Aim of the task: Each line from the line that includes "Computed values" through the end of the material below must be transcribed exactly, with no other lines.

Available data:
>>>>
DFT (r2SCAN) run on orthorhombic lanthanum nickel germanide La2Ni2Ge [Immm, No. 71] finished: interband part of Im ε(ω) at a photon energy of 0.5 eV = 44, interband part of Im ε(ω) at a photon energy of 0.75 eV = 38, interband part of Im ε(ω) at a photon energy of 1 eV = 31, interband part of Im ε(ω) at a photon energy of 1.25 eV = 31, interband part of Im ε(ω) at a photon energy of 1.5 eV = 27, interband part of Im ε(ω) at a photon energy of 2 eV = 21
Computed values

Ca4Si2Se7S (Pm) by HSE06 (remark: doubtful: it includes the strain energy of another functional's geometry) => formation energy referenced to the Ama2 phases of Ca2SiS4 and Ca2SiSe4 -6.514 meV atom⁻¹
Ca2SiSe2S2 (Cc) by HSE06 (remark: doubtful: it includes the strain energy of another functional's geometry) => formation energy referenced to the Ama2 phases of Ca2SiS4 and Ca2SiSe4 -7.84 meV atom⁻¹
<<<<
Task response:
Computed values

Ca4Si2Se7S (Pm) by HSE06 (remark: doubtful: it includes the strain energy of another functional's geometry) => formation energy referenced to the Ama2 phases of Ca2SiS4 and Ca2SiSe4 -6.514 meV atom⁻¹
Ca2SiSe2S2 (Cc) by HSE06 (remark: doubtful: it includes the strain energy of another functional's geometry) => formation energy referenced to the Ama2 phases of Ca2SiS4 and Ca2SiSe4 -7.84 meV atom⁻¹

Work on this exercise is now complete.